Scan the entries for the word "energy", and copy every line where it appears.

##### DATASET EXCERPTS #####

DFT results

| formula | symmetry | system | theory | remark | surface energy [J m⁻²] |
|---|---|---|---|---|---|
| GaCu2BaS4 | I-42m, tetragonal | (100)-oriented surface, film thickness 6.3 Å | PET-OMAD-S (machine-learned potential) | - | 0.32 |
| CaCs2I4 | I4/mmm, tetragonal | (100)-oriented surface, film thickness 6.0 Å | hybrid DFT (HSE06) | - | 0.08 |
| MoNb2Ti | Fm-3m, cubic | (110)-oriented surface, film thickness 11.3 Å | DFT-LDA | doubtful: it includes the strain energy of another functional's geometry | 2.43 |
| AlLuSi | Cmcm, orthorhombic | (110)-oriented surface, film thickness 14.7 Å | hybrid DFT (HSE06) | doubtful: it includes the strain energy of another functional's geometry | 1.56 |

#####

§ **SOLUTION TO THIS TASK**:
| formula | symmetry | system | theory | remark | surface energy [J m⁻²] |
| MoNb2Ti | Fm-3m, cubic | (110)-oriented surface, film thickness 11.3 Å | DFT-LDA | doubtful: it includes the strain energy of another functional's geometry | 2.43 |
| AlLuSi | Cmcm, orthorhombic | (110)-oriented surface, film thickness 14.7 Å | hybrid DFT (HSE06) | doubtful: it includes the strain energy of another functional's geometry | 1.56 |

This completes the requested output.